* **Exercise requirements**
The word "structures" occurs in some of the lines below; copy each of those lines.

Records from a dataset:
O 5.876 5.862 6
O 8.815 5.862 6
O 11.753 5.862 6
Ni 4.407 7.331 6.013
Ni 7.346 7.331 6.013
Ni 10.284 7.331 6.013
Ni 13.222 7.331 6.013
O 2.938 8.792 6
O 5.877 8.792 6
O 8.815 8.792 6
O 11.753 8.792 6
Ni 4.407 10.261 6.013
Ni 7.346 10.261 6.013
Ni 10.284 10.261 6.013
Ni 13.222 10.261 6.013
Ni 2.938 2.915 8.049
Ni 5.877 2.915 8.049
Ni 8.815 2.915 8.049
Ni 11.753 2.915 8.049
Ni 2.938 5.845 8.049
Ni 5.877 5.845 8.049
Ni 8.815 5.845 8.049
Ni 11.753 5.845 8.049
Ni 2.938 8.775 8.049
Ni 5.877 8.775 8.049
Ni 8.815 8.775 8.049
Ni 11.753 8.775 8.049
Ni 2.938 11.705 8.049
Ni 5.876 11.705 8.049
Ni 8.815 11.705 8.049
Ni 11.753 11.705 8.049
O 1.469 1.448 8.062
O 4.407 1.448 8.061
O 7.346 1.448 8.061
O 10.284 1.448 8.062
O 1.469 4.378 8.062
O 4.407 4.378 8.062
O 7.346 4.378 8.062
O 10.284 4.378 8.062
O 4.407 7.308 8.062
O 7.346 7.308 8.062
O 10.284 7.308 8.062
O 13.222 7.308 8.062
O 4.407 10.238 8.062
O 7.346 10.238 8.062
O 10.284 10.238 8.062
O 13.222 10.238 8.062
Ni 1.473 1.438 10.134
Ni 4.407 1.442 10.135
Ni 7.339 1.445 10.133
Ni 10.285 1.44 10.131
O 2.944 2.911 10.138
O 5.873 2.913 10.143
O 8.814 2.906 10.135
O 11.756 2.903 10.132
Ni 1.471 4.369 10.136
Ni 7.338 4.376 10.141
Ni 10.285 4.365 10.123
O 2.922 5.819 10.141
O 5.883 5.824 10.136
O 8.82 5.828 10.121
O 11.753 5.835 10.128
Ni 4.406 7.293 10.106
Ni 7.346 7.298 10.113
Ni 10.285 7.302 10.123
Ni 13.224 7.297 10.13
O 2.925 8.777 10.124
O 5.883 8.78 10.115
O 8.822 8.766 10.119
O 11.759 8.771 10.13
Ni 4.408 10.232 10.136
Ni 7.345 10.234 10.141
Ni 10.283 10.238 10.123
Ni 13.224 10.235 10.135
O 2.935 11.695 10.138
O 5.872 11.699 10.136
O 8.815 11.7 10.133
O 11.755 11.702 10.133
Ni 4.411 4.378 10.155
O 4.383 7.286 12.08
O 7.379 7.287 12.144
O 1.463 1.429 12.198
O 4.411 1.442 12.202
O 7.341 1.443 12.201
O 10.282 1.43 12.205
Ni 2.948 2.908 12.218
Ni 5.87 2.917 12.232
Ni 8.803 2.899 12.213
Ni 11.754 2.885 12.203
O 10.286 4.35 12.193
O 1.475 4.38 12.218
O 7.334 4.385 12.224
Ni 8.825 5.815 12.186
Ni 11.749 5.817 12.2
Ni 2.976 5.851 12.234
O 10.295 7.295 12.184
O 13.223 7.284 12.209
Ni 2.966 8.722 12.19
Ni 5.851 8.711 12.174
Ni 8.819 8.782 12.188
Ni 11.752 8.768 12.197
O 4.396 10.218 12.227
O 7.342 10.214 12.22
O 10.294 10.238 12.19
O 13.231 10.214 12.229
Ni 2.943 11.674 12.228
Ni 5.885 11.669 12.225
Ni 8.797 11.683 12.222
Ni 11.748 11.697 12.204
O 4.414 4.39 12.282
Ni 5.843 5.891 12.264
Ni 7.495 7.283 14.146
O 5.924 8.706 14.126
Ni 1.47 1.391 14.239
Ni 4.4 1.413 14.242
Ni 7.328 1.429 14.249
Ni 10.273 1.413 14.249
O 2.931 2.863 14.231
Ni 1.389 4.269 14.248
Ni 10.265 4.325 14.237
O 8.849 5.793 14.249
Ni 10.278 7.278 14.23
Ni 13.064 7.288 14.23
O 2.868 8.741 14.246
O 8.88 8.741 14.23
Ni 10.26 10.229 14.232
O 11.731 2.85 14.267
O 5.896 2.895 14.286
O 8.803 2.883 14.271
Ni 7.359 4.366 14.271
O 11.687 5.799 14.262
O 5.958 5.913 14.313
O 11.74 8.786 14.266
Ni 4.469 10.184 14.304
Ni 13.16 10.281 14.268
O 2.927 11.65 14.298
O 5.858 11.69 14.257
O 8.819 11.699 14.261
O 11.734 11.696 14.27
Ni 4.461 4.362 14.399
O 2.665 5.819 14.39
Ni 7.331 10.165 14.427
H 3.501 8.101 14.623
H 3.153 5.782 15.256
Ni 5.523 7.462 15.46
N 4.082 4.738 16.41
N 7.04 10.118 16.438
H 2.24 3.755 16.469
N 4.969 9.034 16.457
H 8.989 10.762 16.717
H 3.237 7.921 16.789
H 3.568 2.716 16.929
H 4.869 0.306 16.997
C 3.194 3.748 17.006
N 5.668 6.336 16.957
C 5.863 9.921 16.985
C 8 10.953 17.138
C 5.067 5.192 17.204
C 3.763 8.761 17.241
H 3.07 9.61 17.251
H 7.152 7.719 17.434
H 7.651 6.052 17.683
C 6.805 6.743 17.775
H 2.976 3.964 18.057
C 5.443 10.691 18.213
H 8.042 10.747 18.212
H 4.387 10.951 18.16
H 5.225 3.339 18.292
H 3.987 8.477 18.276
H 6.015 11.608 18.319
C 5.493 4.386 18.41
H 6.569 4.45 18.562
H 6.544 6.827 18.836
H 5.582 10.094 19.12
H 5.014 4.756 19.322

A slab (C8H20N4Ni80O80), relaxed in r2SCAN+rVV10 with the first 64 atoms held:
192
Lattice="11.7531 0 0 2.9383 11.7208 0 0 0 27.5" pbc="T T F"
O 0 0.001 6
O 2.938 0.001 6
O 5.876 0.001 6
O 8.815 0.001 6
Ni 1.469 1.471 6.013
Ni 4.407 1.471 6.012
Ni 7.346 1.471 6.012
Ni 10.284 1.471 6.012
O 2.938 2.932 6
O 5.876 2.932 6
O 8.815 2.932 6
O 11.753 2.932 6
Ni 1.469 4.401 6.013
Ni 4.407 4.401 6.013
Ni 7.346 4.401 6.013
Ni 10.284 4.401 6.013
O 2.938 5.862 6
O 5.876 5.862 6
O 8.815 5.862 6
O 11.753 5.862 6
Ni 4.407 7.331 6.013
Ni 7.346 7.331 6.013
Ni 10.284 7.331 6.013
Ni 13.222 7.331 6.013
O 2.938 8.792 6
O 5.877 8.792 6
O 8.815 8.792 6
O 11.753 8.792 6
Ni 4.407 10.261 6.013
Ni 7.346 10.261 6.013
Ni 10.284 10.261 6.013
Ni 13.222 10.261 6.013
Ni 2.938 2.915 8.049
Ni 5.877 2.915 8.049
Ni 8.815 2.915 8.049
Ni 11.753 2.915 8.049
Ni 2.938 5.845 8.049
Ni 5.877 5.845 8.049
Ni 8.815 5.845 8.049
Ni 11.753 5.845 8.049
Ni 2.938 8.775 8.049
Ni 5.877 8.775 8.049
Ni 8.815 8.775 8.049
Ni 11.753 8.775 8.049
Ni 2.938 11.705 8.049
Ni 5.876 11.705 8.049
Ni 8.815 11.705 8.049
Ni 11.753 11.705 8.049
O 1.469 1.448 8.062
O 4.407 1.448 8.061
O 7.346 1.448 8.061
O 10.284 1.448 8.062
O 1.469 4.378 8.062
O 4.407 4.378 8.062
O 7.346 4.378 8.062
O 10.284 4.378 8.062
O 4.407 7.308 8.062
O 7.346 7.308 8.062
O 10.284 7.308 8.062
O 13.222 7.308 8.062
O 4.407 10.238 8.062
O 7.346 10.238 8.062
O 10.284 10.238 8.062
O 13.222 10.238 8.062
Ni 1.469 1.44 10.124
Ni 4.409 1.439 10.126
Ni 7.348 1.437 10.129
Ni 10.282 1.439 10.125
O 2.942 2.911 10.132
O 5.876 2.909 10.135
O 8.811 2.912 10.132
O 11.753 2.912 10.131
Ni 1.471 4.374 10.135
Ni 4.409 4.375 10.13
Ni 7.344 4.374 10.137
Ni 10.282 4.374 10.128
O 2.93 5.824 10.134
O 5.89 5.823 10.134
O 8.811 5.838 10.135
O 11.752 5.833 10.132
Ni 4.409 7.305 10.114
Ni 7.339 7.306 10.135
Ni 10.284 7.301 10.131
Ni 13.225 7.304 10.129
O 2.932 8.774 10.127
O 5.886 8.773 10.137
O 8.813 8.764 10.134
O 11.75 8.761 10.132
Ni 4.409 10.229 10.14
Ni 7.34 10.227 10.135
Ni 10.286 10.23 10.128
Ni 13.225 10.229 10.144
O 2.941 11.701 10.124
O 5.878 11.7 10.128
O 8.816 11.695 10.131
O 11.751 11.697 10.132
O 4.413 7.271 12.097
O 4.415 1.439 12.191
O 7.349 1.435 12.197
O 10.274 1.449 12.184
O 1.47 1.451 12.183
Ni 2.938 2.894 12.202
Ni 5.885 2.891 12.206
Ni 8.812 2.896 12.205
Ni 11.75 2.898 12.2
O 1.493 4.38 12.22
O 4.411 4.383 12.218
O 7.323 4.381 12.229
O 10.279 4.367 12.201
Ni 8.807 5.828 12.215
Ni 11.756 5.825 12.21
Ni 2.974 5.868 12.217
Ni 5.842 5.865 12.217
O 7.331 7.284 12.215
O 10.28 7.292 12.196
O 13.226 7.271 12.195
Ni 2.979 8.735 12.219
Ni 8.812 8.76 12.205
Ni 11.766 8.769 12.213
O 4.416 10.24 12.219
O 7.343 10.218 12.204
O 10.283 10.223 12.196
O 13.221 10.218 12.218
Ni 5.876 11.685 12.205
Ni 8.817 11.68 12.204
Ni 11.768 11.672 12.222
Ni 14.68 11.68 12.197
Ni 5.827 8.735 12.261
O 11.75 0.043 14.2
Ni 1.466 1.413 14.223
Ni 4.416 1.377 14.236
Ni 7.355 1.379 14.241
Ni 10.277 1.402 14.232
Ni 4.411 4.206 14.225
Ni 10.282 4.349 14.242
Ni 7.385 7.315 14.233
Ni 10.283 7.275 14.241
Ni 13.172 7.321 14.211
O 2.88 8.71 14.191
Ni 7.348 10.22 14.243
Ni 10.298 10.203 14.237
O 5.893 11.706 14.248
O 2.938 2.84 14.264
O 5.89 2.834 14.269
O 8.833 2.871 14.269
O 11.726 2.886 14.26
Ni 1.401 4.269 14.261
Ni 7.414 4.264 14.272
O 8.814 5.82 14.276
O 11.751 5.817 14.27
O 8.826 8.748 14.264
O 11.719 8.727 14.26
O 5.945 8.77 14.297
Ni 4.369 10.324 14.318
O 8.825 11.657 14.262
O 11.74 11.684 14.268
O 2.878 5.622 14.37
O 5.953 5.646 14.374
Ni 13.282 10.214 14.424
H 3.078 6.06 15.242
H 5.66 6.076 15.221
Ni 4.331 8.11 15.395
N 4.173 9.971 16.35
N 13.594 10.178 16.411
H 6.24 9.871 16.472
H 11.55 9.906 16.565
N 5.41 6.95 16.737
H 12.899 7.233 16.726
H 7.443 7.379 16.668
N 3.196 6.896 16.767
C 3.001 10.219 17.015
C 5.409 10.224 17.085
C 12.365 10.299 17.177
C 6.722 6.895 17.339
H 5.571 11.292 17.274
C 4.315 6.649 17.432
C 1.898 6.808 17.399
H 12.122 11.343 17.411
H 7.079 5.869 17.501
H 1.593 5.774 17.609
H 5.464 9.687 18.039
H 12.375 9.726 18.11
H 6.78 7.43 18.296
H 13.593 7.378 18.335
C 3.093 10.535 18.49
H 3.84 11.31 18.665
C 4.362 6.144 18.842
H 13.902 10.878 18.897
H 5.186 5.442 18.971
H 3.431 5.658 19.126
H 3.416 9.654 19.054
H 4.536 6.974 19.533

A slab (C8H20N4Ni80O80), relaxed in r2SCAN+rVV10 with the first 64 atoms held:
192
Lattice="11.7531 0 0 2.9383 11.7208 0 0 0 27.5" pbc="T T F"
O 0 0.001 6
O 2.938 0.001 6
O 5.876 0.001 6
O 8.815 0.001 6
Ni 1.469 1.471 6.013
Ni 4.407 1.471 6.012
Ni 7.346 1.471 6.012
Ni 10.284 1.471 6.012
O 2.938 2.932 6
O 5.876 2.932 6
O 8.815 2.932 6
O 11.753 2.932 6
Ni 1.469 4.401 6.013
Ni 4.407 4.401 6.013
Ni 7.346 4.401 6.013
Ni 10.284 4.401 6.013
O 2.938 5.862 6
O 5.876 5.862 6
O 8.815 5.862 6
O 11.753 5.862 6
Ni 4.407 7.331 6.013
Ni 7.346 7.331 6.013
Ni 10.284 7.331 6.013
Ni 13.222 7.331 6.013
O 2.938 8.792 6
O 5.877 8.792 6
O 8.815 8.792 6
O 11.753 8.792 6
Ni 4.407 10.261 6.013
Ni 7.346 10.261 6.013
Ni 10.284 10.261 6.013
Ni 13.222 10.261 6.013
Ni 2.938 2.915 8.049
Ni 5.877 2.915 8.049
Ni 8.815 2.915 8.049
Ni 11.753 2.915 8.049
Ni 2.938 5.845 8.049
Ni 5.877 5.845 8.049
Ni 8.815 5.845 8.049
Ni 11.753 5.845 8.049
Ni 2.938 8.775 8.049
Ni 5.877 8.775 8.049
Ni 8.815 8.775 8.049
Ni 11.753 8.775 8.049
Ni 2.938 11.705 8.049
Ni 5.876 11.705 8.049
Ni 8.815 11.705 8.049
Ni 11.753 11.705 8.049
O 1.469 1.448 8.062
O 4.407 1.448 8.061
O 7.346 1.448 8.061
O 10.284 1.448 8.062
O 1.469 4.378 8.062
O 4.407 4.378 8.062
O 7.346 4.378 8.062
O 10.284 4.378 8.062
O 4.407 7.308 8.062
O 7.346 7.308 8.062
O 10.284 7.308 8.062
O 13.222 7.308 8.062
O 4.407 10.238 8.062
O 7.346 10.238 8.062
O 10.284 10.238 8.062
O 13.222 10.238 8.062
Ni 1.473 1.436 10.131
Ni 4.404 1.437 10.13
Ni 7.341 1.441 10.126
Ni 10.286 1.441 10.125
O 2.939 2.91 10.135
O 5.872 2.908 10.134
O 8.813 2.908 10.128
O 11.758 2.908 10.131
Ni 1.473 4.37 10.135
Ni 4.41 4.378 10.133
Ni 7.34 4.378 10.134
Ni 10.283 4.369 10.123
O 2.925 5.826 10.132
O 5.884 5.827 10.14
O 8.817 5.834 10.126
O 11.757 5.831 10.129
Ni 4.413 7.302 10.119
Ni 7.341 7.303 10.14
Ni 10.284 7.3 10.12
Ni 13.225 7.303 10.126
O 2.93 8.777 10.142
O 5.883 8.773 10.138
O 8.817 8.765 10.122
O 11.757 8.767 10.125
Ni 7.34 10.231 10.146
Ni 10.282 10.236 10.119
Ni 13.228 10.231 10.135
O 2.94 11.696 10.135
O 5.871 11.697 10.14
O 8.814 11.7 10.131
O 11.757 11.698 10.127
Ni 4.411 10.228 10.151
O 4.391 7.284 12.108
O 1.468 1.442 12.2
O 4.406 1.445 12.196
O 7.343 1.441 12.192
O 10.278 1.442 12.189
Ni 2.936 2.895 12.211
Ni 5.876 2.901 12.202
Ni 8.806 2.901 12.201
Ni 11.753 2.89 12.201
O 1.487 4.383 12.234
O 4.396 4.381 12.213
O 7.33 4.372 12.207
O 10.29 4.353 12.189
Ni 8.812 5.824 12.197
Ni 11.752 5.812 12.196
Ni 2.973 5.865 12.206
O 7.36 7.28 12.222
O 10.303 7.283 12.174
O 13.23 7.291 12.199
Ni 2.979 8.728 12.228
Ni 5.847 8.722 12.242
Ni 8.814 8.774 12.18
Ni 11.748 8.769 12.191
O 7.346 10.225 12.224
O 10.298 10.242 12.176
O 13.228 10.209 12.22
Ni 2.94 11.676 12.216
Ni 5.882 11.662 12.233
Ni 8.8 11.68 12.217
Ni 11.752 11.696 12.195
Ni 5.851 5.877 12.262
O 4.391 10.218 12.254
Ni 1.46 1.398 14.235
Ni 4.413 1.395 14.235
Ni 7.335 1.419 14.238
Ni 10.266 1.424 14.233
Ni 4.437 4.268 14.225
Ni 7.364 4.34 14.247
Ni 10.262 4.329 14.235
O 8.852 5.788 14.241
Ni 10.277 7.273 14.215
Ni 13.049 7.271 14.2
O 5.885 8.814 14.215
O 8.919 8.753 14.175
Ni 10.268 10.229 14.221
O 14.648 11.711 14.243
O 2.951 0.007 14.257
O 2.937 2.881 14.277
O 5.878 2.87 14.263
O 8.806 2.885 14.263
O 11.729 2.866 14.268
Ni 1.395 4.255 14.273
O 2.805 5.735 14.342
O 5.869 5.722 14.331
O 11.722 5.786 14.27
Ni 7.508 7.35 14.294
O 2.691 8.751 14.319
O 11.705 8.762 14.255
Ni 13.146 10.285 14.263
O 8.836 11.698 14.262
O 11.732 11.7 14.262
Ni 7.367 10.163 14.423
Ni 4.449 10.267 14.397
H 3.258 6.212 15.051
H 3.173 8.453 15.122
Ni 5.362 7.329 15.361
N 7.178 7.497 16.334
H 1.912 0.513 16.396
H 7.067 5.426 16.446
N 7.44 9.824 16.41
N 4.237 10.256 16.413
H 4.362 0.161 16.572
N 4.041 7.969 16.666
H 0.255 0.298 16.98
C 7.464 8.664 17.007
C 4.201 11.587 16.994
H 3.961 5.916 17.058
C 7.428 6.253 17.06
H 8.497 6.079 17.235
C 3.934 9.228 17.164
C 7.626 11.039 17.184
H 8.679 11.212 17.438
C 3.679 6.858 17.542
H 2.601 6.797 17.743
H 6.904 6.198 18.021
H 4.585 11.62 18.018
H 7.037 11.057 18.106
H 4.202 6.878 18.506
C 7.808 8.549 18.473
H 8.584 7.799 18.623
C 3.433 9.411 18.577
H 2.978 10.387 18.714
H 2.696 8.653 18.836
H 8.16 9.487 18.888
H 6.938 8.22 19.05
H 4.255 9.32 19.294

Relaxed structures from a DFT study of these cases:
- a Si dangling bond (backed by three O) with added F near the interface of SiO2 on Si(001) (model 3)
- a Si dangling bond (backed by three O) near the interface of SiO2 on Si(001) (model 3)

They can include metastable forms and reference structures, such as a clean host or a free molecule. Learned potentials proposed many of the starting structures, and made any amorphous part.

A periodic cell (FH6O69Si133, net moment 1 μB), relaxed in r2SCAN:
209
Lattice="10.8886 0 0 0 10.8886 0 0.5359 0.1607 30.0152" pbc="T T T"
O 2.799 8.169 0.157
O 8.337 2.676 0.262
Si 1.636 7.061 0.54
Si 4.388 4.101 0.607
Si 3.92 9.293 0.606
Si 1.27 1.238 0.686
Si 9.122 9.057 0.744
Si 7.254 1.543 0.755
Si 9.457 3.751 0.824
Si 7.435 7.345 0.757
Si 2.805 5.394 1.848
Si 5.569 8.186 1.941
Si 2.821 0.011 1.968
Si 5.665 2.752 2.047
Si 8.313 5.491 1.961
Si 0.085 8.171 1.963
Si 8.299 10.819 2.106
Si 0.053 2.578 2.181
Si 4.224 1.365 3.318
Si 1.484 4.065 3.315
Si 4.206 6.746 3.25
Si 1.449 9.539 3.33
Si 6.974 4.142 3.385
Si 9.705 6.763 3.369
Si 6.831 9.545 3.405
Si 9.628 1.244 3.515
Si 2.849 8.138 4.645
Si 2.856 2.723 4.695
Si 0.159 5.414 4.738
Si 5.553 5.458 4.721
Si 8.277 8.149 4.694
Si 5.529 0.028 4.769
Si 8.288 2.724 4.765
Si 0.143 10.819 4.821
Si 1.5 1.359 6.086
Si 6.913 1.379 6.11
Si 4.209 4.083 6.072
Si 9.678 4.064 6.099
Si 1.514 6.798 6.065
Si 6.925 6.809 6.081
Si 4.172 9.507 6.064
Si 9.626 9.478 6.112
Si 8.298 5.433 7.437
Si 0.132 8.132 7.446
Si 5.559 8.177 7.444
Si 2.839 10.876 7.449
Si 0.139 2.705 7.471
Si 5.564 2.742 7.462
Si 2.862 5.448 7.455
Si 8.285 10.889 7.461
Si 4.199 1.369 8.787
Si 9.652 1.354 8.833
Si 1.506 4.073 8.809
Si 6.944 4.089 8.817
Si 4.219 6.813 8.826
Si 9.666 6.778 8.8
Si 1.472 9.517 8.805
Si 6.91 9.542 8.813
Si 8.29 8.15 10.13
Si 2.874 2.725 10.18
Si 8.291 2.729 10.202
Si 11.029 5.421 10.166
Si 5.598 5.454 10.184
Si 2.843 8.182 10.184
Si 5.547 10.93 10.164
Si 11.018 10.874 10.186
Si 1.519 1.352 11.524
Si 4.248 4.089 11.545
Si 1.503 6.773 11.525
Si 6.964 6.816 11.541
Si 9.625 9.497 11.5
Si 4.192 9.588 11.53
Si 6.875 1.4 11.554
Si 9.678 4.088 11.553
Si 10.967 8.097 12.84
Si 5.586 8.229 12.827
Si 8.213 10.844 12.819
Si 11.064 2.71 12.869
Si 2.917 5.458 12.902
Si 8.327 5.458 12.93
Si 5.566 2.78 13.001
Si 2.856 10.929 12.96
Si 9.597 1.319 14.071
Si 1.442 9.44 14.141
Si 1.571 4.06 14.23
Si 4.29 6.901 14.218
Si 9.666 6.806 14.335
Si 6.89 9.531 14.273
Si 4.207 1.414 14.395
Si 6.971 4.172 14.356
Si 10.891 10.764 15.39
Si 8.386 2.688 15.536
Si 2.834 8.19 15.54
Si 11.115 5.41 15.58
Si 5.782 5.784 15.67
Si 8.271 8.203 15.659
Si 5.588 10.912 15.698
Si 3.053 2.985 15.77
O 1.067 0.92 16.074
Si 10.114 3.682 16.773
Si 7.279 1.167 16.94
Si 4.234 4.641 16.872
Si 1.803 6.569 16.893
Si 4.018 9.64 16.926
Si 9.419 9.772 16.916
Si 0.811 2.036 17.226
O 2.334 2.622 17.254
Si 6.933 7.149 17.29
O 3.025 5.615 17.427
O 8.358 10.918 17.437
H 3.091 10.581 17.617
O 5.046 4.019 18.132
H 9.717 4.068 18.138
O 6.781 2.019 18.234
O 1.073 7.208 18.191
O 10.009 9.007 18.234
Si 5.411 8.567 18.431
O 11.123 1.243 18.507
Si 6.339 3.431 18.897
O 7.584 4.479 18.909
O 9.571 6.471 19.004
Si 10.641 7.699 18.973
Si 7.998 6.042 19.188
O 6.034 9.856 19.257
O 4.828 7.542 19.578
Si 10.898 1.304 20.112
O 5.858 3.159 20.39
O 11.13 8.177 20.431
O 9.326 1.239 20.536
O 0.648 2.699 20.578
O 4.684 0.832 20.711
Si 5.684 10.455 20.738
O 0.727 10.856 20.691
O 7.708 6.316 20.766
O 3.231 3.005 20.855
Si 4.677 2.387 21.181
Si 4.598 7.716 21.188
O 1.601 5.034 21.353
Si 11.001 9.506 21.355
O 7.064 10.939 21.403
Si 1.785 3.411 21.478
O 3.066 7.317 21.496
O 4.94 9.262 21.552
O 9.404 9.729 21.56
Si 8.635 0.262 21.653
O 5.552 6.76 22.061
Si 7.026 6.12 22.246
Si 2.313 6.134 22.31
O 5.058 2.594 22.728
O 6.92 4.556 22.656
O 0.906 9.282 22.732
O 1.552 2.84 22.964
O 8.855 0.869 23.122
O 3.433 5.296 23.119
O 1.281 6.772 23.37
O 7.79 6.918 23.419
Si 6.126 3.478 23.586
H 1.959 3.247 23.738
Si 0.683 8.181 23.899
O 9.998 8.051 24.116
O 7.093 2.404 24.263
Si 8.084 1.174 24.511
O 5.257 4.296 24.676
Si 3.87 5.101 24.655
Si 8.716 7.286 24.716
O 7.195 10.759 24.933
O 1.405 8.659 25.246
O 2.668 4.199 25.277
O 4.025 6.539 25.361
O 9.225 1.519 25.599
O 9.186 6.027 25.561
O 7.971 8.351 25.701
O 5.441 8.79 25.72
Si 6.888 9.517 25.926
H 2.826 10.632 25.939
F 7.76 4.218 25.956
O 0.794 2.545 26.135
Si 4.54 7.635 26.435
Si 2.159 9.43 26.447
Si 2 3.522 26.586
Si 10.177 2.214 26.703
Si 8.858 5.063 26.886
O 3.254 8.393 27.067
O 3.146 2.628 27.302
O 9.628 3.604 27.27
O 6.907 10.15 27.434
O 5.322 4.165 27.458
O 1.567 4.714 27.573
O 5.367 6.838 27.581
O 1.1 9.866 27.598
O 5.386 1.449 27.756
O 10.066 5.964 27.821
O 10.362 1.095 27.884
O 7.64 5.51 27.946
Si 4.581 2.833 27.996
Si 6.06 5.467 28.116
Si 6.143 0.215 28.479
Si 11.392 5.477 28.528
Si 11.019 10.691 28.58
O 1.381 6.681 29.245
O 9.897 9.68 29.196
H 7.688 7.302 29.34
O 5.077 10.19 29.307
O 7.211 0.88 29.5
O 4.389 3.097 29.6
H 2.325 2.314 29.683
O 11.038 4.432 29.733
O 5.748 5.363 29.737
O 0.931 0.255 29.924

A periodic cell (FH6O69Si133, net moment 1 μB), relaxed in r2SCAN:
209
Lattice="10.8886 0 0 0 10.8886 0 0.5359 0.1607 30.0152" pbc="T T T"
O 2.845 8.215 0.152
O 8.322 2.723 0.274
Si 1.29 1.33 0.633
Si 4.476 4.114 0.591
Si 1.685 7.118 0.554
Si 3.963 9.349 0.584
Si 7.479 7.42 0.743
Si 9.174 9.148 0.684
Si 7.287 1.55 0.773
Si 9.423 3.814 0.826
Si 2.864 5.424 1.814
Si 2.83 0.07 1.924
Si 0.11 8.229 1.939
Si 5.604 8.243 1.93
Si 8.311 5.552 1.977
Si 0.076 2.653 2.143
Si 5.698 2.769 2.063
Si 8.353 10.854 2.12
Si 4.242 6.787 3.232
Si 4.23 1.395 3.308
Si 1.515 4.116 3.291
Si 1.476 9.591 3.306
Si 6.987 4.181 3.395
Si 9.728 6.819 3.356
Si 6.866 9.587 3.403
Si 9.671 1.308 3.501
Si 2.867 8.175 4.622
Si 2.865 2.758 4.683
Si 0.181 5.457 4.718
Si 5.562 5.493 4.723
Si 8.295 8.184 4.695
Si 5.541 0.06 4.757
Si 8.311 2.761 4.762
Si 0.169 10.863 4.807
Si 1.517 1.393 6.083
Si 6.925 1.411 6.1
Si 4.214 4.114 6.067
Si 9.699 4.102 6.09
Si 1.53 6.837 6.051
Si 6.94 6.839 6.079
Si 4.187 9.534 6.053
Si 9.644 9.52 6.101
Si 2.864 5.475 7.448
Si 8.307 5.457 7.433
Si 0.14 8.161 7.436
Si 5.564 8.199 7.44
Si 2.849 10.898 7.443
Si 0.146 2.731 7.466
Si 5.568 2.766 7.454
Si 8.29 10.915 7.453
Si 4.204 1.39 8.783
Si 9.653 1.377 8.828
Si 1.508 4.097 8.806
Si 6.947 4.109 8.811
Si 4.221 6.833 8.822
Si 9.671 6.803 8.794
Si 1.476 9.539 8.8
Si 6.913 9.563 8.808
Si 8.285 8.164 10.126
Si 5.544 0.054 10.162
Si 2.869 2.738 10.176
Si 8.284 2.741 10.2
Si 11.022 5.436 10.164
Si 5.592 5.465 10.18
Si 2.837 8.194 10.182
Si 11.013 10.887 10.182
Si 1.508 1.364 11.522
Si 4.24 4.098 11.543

* **Exercise response**
Relaxed structures from a DFT study of these cases:
They can include metastable forms and reference structures, such as a clean host or a free molecule. Learned potentials proposed many of the starting structures, and made any amorphous part.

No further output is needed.